> _What is being asked_: Nothing is to be altered. Print each record in full.

--- START ---

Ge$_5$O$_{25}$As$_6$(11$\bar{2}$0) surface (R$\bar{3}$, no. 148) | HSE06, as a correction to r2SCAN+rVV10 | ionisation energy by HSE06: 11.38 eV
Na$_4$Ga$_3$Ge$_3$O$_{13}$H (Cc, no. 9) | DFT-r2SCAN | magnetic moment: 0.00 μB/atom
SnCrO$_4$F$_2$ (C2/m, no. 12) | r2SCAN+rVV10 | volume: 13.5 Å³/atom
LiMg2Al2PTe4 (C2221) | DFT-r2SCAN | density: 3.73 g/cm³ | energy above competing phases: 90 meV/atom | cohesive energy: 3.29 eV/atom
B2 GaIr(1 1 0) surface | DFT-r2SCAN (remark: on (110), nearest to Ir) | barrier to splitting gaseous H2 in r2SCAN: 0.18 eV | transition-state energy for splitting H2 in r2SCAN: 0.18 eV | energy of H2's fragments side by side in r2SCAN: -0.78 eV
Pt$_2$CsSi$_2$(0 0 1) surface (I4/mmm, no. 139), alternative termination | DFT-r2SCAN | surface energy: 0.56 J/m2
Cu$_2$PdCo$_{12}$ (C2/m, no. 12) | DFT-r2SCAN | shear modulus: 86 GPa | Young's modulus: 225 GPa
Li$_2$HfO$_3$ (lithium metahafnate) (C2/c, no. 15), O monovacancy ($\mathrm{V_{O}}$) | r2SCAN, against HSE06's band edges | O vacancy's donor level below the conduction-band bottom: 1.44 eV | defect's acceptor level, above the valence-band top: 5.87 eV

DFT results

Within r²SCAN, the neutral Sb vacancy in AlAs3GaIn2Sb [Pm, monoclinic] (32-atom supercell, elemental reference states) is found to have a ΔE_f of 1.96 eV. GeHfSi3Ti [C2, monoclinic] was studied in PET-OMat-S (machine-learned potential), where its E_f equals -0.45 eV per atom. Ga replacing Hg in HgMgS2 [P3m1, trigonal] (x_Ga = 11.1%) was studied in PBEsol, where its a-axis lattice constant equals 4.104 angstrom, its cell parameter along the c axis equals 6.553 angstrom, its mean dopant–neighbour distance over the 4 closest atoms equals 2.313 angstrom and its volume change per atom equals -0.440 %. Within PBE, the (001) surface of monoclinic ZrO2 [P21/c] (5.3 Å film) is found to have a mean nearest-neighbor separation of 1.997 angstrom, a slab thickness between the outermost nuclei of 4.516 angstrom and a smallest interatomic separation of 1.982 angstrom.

--- END ---

> _Output_:
Ge$_5$O$_{25}$As$_6$(11$\bar{2}$0) surface (R$\bar{3}$, no. 148) | HSE06, as a correction to r2SCAN+rVV10 | ionisation energy by HSE06: 11.38 eV
Na$_4$Ga$_3$Ge$_3$O$_{13}$H (Cc, no. 9) | DFT-r2SCAN | magnetic moment: 0.00 μB/atom
SnCrO$_4$F$_2$ (C2/m, no. 12) | r2SCAN+rVV10 | volume: 13.5 Å³/atom
LiMg2Al2PTe4 (C2221) | DFT-r2SCAN | density: 3.73 g/cm³ | energy above competing phases: 90 meV/atom | cohesive energy: 3.29 eV/atom
B2 GaIr(1 1 0) surface | DFT-r2SCAN (remark: on (110), nearest to Ir) | barrier to splitting gaseous H2 in r2SCAN: 0.18 eV | transition-state energy for splitting H2 in r2SCAN: 0.18 eV | energy of H2's fragments side by side in r2SCAN: -0.78 eV
Pt$_2$CsSi$_2$(0 0 1) surface (I4/mmm, no. 139), alternative termination | DFT-r2SCAN | surface energy: 0.56 J/m2
Cu$_2$PdCo$_{12}$ (C2/m, no. 12) | DFT-r2SCAN | shear modulus: 86 GPa | Young's modulus: 225 GPa
Li$_2$HfO$_3$ (lithium metahafnate) (C2/c, no. 15), O monovacancy ($\mathrm{V_{O}}$) | r2SCAN, against HSE06's band edges | O vacancy's donor level below the conduction-band bottom: 1.44 eV | defect's acceptor level, above the valence-band top: 5.87 eV

DFT results

Within r²SCAN, the neutral Sb vacancy in AlAs3GaIn2Sb [Pm, monoclinic] (32-atom supercell, elemental reference states) is found to have a ΔE_f of 1.96 eV. GeHfSi3Ti [C2, monoclinic] was studied in PET-OMat-S (machine-learned potential), where its E_f equals -0.45 eV per atom. Ga replacing Hg in HgMgS2 [P3m1, trigonal] (x_Ga = 11.1%) was studied in PBEsol, where its a-axis lattice constant equals 4.104 angstrom, its cell parameter along the c axis equals 6.553 angstrom, its mean dopant–neighbour distance over the 4 closest atoms equals 2.313 angstrom and its volume change per atom equals -0.440 %. Within PBE, the (001) surface of monoclinic ZrO2 [P21/c] (5.3 Å film) is found to have a mean nearest-neighbor separation of 1.997 angstrom, a slab thickness between the outermost nuclei of 4.516 angstrom and a smallest interatomic separation of 1.982 angstrom.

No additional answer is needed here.